Exercise directions: What is the number of lines in the data below that contain "left"? Answer with that number and no other words.

Working data:
interface between La₀.₇Nb₀.₃O₁.₈ and GaN by ML-r2SCAN with hybrid band edges (remark: a learned potential made the glass; this method failed a lab check) → conduction-band offset ΔEc (La₀.₇Nb₀.₃O₁.₈ minus GaN) 1.59 eV
interface between N₂Zn₂O₇ and SiGe₃ by ML-r2SCAN with hybrid band edges (remark: a learned potential made the glass; this method failed a lab check) → conduction-band offset ΔEc (N₂Zn₂O₇ minus SiGe₃) 1.89 eV
amorphous P0.8Hf0.2O2.4 on 4H-SiC by ML-r2SCAN with hybrid band edges (remark: a learned potential made the glass; this method failed a lab check) → conduction-band offset ΔEc (P₀.₈Hf₀.₂O₂.₄ minus 4H-SiC) 4.10 eV
interface between B₀.₈Dy₀.₂O₁.₅ and GaN by ML-r2SCAN with hybrid band edges (remark: a learned potential made the glass; this method failed a lab check; 4f levels left out) → conduction-band offset ΔEc (B₀.₈Dy₀.₂O₁.₅ minus GaN) 3.79 eV
amorphous Ga0.6Ti0.4O1.7 on 4H-SiC by ML-r2SCAN with hybrid band edges (remark: a learned potential made the glass; this method failed a lab check) → conduction-band offset ΔEc (Ga₀.₆Ti₀.₄O₁.₇ minus 4H-SiC) 0.00 eV
interface between TiO₁.₂₂N₀.₅₂ and SiGe by ML-r2SCAN with hybrid band edges (remark: a learned potential made the glass; this method failed a lab check) → conduction-band offset ΔEc (Ti₁O₁.₂₂N₀.₅₂ minus SiGe) 0.17 eV
interface between Ti₀.₈Al₀.₂O₁.₉ and GaSb by ML-r2SCAN with hybrid band edges (remark: a learned potential made the glass; this method failed a lab check) → conduction-band offset ΔEc (Ti₀.₈Al₀.₂O₁.₉ minus GaSb) 0.90 eV
interface between Mg₀.₆Ti₀.₄O₁.₄ and 1L MoS₂ by ML-r2SCAN with hybrid band edges (remark: a learned potential made the glass; this method failed a lab check) → conduction-band offset ΔEc (Mg₀.₆Ti₀.₄O₁.₄ minus MoS₂) 2.24 eV
interface between La₀.₆Si₀.₄O₁.₇ and InP by ML-r2SCAN with hybrid band edges (remark: a learned potential made the glass; this method failed a lab check) → conduction-band offset ΔEc (La₀.₆Si₀.₄O₁.₇ minus InP) 3.17 eV
interface between Hf₀.₅Zr₀.₅O₁.₄₅N₀.₃₆ and GaN by ML-r2SCAN with hybrid band edges (remark: a learned potential made the glass; this method failed a lab check) → conduction-band offset ΔEc (Hf₀.₅Zr₀.₅O₁.₄₅N₀.₃₆ minus GaN) 1.01 eV
interface between Hf₀.₅Sc₀.₅O₁.₂₇N₀.₃₂ and InGaAs₂ by ML-r2SCAN with hybrid band edges (remark: a learned potential made the glass; this method failed a lab check) → conduction-band offset ΔEc (Hf₀.₅Sc₀.₅O₁.₂₇N₀.₃₂ minus InGaAs₂) 2.41 eV
interface between Hf₀.₈Ba₀.₂O₁.₁N₀.₄₇ and GaN by ML-r2SCAN with hybrid band edges (remark: a learned potential made the glass; this method failed a lab check) → conduction-band offset ΔEc (Hf₀.₈Ba₀.₂O₁.₁N₀.₄₇ minus GaN) 1.41 eV
amorphous Sc0.8Zr0.2O1.16N0.29 on GaN by ML-r2SCAN with hybrid band edges (remark: a learned potential made the glass; this method failed a lab check) → conduction-band offset ΔEc (Sc₀.₈Zr₀.₂O₁.₁₆N₀.₂₉ minus GaN) 1.20 eV
interface between La₀.₅Sm₀.₅O₁.₀₉N₀.₂₇ and Ge by ML-r2SCAN with hybrid band edges (remark: a learned potential made the glass; this method failed a lab check; 4f levels left out) → conduction-band offset ΔEc (La₀.₅Sm₀.₅O₁.₀₉N₀.₂₇ minus Ge) 1.76 eV
interface between Mg₀.₆Hf₀.₄O₁.₄ and GaN by ML-r2SCAN with hybrid band edges (remark: a learned potential made the glass; this method failed a lab check) → conduction-band offset ΔEc (Mg₀.₆Hf₀.₄O₁.₄ minus GaN) 1.58 eV
amorphous Y0.6Ta0.4O1.9 on InGaAs2 by ML-r2SCAN with hybrid band edges (remark: a learned potential made the glass; this method failed a lab check) → conduction-band offset ΔEc (Y₀.₆Ta₀.₄O₁.₉ minus InGaAs₂) 2.60 eV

Answer to the exercise: 2